Reproduce the section of the listing that begins at the line containing "With PBEsol, we obtain for Cu" and finishes at the line containing "With PBEsol, we obtain for a neutral". Include both end lines and nothing beyond them.
—————
Computed values

With r2SCAN, we obtain for a Zn_{Al} center (site 2 of 3) in ordered In0.5Al0.5N in Cm (1 of 8 replaced) a lattice constant a of 10.79 Å, a lattice constant b of 6.671 Å, a lattice constant c of 7.865 Å, a mean distance from the doped site to its 4 nearest neighbours of 2.062 Å and a change in volume per atom of 0.845 %.

Calculations on a N_{O} center (next to 1 Ru and 2 W) in WRuO5 in Amm2 ((100) biaxial strain ε∥ = -0.75% (ordered-cell indexing), 5% N) with PBEsol yield a lattice constant a of 3.738 Å, a lattice constant b of 3.880 Å, a lattice constant c of 12.20 Å, a mean distance from the doped site to its 3 nearest neighbours of 1.961 Å and a change in volume per atom of 0.050 %.

With PBEsol, we obtain for Cu substituting for Au in Nb3Au2 in I4/mmm (1 in 10) a density of states within about 0.4 eV of the Fermi level of 0.644 states/eV per atom.

With vdW-DF-C09, we obtain for a neutral v_{Zn} center in GaZn2AgO4 in I-42m (32-atom simulation cell) a calculated widest gap near the Fermi level of 0.593 eV and a calculated gap between filled and empty levels of 0.000 eV.

Calculations on Sr8Sn4PO15 in Cmm2 with PBEsol+SOC yield a largest spin moment on one atom of 0.301 μB and a largest orbital moment on one atom, in size of 0.001 μB.

Calculations on a (100)-oriented surface of ordered Mg0.4Cd0.6Te in Imm2 (d_slab = 4.6 Å) with WC (remark: doubtful: it includes the strain energy of another functional's geometry) yield a surface energy of 0.31 J/m2.

With HSE06, we obtain for a Br_{Se} center (site 6 of 8) in a sheet of Pt4HfS2Se8 (1 of 16 replaced) a calculated gap between filled and empty levels of 0.000 eV.

With BEEF-vdW, we obtain for six-layer hexagonal RuBaO3 (remark: doubtful: it includes the strain energy of another functional's geometry) a formation energy of -1.85 eV/atom.

With PBEsol, we obtain for a neutral v_{Al} center in AlRuSr2O6 in Fm-3m (40-atom supercell, referenced to the pure elements) (remark: not the ground state; doubtful) a formation energy of 8.44 eV.

Calculations on TaZr4S10 in C2/m with r2SCAN+D3(BJ) yield a lattice constant a of 31.26 Å, a lattice constant b of 3.597 Å, a lattice constant c of 5.854 Å, a density of 4.371 g/cm³, a mean distance to the nearest neighbour of 2.521 Å and a β of the conventional cell of 90.03 °.

With MACE-MPA-0 (machine-learned potential), we obtain for AuPd3Cr in C2/c (remark: not the ground state) a lowest optical phonon at the zone centre (negative if imaginary) of 55.59 cm⁻¹.

With PBEsol, we obtain for a (100)-oriented surface of Ni4Pd3Co in I4/mmm (d_slab = 9.2 Å) a net magnetic moment of 0.75 μB/atom.

Calculations on a (110)-oriented surface of RhRu4Sc5 in P4/mmm (d_slab = 9.0 Å) with r2SCAN+SOC (remark: doubtful: it includes the strain energy of another functional's geometry) yield a surface energy of 2.02 J/m2.

Calculations on an Au_{W} center in WP2 in Cmc2_1 (x_Au = 25%) with r2SCAN yield a density of states within about 0.4 eV of the Fermi level of 0.305 states/eV per atom.

With PET-MAD-S 1.6 (machine-learned potential), we obtain for a Bi_{W} center in WNb4C2N3 in P-6m2 (1 of 4 replaced) a substitution energy of 5.16 eV.

With r2SCAN+D3(BJ), we obtain for boron-site zinc (site 2 of 2) in BS2 in No. 14 (1-in-8 replacement) a net spin moment of the cell of 1 μB and a largest spin moment on one atom of 0.259 μB.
—————
OUTPUT BELOW —
With PBEsol, we obtain for Cu substituting for Au in Nb3Au2 in I4/mmm (1 in 10) a density of states within about 0.4 eV of the Fermi level of 0.644 states/eV per atom.

With vdW-DF-C09, we obtain for a neutral v_{Zn} center in GaZn2AgO4 in I-42m (32-atom simulation cell) a calculated widest gap near the Fermi level of 0.593 eV and a calculated gap between filled and empty levels of 0.000 eV.

Calculations on Sr8Sn4PO15 in Cmm2 with PBEsol+SOC yield a largest spin moment on one atom of 0.301 μB and a largest orbital moment on one atom, in size of 0.001 μB.

Calculations on a (100)-oriented surface of ordered Mg0.4Cd0.6Te in Imm2 (d_slab = 4.6 Å) with WC (remark: doubtful: it includes the strain energy of another functional's geometry) yield a surface energy of 0.31 J/m2.

With HSE06, we obtain for a Br_{Se} center (site 6 of 8) in a sheet of Pt4HfS2Se8 (1 of 16 replaced) a calculated gap between filled and empty levels of 0.000 eV.

With BEEF-vdW, we obtain for six-layer hexagonal RuBaO3 (remark: doubtful: it includes the strain energy of another functional's geometry) a formation energy of -1.85 eV/atom.

With PBEsol, we obtain for a neutral v_{Al} center in AlRuSr2O6 in Fm-3m (40-atom supercell, referenced to the pure elements) (remark: not the ground state; doubtful) a formation energy of 8.44 eV.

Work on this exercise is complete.